Of all the lines below, return only those starting with the line holding "bulk Janus 3R-MoSSe, ultrathin sheet, 4L" and going on through the line holding "ionization energy: 7.41 eV", exactly as written.

### DATA TO USE
++++++++

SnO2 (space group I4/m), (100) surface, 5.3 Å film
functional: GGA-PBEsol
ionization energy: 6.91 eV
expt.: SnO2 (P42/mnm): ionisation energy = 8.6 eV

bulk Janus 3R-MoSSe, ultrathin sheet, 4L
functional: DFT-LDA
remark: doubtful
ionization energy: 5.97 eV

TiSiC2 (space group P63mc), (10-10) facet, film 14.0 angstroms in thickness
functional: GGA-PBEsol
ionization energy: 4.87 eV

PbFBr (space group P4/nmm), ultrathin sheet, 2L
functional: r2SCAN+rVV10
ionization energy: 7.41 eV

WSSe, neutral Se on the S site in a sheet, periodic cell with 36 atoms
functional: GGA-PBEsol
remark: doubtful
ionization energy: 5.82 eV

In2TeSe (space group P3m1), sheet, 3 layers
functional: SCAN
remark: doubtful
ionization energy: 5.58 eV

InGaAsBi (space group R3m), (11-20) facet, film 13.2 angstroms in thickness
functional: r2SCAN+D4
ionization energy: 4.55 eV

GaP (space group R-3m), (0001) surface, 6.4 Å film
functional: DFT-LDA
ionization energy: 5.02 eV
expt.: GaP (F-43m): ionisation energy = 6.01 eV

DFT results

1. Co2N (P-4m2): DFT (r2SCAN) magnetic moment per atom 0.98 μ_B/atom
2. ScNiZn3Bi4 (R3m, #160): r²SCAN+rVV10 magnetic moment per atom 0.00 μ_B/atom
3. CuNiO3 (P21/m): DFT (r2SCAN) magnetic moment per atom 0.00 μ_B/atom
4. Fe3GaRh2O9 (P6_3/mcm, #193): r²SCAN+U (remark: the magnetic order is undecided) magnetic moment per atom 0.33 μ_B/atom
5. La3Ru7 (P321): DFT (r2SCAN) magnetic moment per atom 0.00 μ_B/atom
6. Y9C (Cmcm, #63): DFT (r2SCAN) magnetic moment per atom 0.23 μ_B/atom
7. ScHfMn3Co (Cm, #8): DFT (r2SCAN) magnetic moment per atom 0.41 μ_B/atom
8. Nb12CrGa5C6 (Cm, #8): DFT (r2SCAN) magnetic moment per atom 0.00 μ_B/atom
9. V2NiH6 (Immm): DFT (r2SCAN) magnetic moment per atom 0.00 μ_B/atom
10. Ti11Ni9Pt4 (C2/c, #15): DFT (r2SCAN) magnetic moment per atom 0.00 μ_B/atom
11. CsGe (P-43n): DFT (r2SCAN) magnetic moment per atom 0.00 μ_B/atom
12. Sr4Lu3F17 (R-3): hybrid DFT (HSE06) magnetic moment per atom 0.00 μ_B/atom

++++++++

### WRITTEN REPLY
bulk Janus 3R-MoSSe, ultrathin sheet, 4L
functional: DFT-LDA
remark: doubtful
ionization energy: 5.97 eV

TiSiC2 (space group P63mc), (10-10) facet, film 14.0 angstroms in thickness
functional: GGA-PBEsol
ionization energy: 4.87 eV

PbFBr (space group P4/nmm), ultrathin sheet, 2L
functional: r2SCAN+rVV10
ionization energy: 7.41 eV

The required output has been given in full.